Exercise description:
For the entries below, the result should be an exact transcription of the lines from the one with "N 5.517 20.252 17.586" up to and including the one with "Zr 0.438 3.154 11.97", and only those.

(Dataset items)
+---+

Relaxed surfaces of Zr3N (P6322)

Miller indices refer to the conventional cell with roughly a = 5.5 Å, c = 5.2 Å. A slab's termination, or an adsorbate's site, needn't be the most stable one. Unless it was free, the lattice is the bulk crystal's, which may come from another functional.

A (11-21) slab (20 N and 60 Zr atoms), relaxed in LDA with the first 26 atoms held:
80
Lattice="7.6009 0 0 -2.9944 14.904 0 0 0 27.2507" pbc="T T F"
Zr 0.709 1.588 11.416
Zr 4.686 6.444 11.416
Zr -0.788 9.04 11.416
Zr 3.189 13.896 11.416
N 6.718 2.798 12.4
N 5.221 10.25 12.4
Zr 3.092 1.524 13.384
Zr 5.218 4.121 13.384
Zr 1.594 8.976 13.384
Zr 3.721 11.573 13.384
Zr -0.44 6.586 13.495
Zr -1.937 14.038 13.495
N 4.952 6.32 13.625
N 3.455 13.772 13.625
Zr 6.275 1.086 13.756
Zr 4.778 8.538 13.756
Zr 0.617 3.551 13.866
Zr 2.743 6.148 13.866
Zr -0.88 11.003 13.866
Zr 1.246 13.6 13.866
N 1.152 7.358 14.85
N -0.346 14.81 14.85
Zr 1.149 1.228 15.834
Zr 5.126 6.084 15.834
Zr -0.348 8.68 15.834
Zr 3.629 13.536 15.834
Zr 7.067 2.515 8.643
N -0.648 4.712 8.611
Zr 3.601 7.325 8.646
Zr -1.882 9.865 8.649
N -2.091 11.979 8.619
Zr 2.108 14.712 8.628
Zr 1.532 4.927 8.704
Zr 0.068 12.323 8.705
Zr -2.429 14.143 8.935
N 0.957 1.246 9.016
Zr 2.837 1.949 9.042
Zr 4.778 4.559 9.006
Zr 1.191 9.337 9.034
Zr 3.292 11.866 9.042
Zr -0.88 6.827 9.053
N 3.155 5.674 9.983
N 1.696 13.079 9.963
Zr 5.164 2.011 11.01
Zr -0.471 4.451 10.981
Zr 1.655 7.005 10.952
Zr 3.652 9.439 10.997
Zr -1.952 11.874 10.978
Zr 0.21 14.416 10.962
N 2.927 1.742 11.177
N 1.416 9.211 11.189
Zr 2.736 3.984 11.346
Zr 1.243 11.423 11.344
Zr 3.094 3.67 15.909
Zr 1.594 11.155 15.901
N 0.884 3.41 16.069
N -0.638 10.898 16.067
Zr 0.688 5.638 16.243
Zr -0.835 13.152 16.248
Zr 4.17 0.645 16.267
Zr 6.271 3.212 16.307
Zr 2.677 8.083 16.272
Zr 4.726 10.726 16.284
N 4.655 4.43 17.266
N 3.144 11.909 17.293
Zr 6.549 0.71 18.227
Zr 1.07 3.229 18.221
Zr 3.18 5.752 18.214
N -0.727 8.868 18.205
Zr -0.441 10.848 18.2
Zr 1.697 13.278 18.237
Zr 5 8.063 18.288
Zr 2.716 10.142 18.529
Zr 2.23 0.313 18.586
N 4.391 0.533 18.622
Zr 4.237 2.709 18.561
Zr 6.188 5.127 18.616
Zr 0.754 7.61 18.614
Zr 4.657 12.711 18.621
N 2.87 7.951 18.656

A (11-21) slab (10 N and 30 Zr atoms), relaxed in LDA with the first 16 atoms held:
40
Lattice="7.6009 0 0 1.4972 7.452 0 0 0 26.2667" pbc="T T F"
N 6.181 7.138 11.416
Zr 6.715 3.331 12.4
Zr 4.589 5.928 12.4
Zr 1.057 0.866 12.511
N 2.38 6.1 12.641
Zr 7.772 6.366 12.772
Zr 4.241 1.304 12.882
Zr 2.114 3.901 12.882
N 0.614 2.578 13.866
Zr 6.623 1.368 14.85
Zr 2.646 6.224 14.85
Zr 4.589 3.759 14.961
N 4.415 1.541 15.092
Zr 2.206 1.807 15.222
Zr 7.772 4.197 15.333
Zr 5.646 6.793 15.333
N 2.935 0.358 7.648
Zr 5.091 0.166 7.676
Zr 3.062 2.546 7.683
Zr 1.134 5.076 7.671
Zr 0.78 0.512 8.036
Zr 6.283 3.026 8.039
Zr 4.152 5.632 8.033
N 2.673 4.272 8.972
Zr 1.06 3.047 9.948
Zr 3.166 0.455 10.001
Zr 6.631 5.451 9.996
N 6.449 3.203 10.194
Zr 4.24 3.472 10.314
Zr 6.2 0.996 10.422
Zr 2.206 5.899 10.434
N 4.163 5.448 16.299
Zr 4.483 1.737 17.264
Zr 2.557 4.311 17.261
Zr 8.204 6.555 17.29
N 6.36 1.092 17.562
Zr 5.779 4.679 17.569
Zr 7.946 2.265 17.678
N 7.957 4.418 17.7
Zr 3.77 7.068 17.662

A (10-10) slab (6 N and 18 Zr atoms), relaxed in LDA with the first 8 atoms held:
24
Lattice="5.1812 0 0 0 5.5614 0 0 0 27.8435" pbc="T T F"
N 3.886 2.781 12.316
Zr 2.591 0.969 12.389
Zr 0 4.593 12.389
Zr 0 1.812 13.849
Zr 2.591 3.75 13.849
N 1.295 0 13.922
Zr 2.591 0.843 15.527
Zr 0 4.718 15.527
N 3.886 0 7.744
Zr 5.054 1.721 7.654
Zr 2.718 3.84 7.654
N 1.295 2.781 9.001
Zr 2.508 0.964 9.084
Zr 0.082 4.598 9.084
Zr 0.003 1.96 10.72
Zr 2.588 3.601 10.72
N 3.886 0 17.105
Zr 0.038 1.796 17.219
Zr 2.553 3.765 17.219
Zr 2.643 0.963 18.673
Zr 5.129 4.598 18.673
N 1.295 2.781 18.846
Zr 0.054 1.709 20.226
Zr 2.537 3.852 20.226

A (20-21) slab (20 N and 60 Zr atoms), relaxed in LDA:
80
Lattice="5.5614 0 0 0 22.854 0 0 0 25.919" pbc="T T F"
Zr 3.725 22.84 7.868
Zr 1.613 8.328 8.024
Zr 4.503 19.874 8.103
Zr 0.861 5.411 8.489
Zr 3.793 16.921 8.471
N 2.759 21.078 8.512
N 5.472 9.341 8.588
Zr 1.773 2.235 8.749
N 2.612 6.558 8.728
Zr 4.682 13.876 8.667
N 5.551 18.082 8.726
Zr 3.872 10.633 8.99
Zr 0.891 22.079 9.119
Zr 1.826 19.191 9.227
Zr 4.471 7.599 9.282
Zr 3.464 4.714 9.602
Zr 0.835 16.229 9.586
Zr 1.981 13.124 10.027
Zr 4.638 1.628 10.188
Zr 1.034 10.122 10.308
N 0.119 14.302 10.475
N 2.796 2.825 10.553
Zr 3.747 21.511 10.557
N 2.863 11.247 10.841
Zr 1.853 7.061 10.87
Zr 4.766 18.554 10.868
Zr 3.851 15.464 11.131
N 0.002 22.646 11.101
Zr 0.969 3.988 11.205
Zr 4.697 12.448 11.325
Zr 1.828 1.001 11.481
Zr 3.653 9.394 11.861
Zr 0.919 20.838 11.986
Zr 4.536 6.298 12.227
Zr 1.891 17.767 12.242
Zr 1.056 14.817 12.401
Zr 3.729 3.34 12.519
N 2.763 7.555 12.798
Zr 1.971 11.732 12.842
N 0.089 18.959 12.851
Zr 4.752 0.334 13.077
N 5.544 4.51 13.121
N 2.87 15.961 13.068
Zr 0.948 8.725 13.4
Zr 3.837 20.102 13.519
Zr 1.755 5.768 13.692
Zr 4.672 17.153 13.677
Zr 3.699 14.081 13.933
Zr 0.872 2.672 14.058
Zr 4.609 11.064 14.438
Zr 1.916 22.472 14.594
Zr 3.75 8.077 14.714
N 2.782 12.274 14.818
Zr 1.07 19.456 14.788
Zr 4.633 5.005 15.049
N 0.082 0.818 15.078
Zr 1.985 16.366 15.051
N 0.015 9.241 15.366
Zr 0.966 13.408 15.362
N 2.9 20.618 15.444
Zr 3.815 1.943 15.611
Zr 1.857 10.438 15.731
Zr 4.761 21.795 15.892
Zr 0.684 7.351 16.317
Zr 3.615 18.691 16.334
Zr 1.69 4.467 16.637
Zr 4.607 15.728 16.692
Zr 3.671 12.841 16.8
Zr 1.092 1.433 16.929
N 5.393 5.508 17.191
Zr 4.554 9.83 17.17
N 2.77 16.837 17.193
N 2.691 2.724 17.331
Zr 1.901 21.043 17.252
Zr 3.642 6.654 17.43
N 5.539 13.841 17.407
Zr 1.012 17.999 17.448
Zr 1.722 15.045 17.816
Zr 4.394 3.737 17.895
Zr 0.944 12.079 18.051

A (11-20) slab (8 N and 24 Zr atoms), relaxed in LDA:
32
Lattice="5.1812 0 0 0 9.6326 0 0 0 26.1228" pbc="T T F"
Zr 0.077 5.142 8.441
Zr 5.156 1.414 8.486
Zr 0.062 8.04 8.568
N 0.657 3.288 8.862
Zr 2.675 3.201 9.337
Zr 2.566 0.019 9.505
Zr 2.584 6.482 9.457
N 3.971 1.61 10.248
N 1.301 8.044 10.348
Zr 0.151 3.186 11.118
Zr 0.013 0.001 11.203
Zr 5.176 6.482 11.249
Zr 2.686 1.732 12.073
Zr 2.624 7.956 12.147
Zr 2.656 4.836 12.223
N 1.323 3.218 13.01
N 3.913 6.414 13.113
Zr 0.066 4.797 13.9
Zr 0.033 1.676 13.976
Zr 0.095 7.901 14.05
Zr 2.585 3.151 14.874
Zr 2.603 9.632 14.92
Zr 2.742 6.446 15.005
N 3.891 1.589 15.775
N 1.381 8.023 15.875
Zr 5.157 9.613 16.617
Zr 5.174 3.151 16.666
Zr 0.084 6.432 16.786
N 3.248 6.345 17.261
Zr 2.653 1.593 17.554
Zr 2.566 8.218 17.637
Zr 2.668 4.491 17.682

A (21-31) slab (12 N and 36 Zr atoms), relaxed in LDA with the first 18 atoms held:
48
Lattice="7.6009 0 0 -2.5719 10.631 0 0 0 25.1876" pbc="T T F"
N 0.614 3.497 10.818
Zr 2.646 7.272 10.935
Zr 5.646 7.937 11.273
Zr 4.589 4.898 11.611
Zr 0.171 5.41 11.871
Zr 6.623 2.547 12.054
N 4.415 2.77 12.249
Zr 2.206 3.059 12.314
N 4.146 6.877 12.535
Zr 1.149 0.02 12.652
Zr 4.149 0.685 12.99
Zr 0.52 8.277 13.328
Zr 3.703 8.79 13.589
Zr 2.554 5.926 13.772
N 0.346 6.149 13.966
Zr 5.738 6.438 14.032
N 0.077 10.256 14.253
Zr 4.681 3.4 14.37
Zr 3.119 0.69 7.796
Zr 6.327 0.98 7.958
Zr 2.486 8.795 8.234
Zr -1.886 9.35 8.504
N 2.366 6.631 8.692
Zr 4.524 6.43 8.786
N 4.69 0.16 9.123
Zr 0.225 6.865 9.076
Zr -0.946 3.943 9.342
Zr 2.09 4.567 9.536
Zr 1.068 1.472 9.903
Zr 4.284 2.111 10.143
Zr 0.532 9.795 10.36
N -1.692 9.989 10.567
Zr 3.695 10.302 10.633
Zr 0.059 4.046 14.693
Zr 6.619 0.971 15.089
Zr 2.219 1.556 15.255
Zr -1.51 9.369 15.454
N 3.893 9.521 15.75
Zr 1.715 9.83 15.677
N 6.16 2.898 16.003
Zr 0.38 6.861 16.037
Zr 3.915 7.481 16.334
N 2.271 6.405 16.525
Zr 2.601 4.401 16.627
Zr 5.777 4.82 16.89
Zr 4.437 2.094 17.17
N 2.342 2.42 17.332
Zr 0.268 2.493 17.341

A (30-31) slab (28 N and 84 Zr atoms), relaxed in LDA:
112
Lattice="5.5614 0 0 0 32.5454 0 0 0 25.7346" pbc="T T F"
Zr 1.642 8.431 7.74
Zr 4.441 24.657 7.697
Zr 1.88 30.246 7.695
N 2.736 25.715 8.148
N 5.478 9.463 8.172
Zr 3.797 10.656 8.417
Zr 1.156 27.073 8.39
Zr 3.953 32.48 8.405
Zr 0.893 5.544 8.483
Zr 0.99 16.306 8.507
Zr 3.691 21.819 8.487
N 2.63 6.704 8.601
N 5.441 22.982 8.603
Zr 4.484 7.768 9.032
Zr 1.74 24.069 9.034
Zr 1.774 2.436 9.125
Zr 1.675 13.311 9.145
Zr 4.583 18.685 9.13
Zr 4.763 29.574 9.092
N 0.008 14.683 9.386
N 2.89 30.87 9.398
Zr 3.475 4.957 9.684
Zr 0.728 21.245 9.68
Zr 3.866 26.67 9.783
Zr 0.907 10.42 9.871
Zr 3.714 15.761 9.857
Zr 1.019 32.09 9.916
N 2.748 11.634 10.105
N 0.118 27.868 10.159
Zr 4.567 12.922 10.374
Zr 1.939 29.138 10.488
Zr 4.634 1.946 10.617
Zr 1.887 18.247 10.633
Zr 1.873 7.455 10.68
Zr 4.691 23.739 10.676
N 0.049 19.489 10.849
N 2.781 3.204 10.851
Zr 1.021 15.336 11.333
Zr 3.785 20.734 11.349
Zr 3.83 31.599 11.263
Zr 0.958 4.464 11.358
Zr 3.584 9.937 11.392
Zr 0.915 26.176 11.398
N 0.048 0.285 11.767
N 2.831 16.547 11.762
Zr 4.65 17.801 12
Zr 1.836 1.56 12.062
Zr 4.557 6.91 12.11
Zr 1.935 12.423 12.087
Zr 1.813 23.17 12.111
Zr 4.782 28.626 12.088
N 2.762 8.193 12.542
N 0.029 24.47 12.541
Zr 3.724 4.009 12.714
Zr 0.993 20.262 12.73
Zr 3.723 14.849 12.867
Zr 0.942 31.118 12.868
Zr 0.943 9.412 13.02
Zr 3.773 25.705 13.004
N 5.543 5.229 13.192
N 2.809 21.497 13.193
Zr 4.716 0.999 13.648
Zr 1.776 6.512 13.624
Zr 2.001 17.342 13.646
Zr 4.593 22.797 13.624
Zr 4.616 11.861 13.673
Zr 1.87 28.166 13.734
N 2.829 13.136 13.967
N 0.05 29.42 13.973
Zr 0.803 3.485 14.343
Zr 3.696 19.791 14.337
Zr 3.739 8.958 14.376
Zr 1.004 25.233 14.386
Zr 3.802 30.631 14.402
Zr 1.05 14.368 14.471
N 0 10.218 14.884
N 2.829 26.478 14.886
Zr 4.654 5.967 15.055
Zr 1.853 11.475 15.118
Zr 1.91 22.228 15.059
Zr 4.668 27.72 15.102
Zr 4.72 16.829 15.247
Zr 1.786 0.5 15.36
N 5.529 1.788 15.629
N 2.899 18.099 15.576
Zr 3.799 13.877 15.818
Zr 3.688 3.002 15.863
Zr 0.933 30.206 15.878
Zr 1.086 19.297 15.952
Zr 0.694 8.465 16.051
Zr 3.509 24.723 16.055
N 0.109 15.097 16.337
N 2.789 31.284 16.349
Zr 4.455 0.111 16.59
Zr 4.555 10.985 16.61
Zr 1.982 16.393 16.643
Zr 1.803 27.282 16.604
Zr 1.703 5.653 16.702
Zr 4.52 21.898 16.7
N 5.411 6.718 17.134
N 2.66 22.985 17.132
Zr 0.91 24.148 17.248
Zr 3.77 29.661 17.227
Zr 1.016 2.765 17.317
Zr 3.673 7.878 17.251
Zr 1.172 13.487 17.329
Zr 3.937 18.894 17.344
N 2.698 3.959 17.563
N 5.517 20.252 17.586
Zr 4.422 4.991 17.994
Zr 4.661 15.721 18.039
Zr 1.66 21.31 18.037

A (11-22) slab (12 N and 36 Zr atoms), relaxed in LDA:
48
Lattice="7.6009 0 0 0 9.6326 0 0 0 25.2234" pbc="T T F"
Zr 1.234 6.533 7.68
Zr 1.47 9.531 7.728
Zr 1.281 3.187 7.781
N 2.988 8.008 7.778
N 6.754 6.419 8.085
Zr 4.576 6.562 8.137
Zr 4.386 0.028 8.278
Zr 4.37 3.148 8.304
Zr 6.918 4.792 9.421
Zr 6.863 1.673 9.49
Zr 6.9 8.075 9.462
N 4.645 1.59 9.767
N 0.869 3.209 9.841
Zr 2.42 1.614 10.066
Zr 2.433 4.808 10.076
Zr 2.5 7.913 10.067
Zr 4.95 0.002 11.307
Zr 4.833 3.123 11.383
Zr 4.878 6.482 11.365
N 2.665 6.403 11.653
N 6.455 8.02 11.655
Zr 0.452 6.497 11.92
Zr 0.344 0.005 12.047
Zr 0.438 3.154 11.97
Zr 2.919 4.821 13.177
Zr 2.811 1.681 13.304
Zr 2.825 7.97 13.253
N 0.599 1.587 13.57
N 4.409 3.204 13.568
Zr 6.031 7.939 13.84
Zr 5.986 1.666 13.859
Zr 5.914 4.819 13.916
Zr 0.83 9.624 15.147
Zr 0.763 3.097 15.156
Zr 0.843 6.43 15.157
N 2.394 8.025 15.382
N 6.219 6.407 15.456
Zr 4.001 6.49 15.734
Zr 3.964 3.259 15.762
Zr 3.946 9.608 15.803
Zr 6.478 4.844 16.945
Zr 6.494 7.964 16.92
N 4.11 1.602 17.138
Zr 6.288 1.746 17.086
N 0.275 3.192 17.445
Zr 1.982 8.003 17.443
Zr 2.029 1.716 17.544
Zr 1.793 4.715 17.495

+---+

Your response:
N 5.517 20.252 17.586
Zr 4.422 4.991 17.994
Zr 4.661 15.721 18.039
Zr 1.66 21.31 18.037

A (11-22) slab (12 N and 36 Zr atoms), relaxed in LDA:
48
Lattice="7.6009 0 0 0 9.6326 0 0 0 25.2234" pbc="T T F"
Zr 1.234 6.533 7.68
Zr 1.47 9.531 7.728
Zr 1.281 3.187 7.781
N 2.988 8.008 7.778
N 6.754 6.419 8.085
Zr 4.576 6.562 8.137
Zr 4.386 0.028 8.278
Zr 4.37 3.148 8.304
Zr 6.918 4.792 9.421
Zr 6.863 1.673 9.49
Zr 6.9 8.075 9.462
N 4.645 1.59 9.767
N 0.869 3.209 9.841
Zr 2.42 1.614 10.066
Zr 2.433 4.808 10.076
Zr 2.5 7.913 10.067
Zr 4.95 0.002 11.307
Zr 4.833 3.123 11.383
Zr 4.878 6.482 11.365
N 2.665 6.403 11.653
N 6.455 8.02 11.655
Zr 0.452 6.497 11.92
Zr 0.344 0.005 12.047
Zr 0.438 3.154 11.97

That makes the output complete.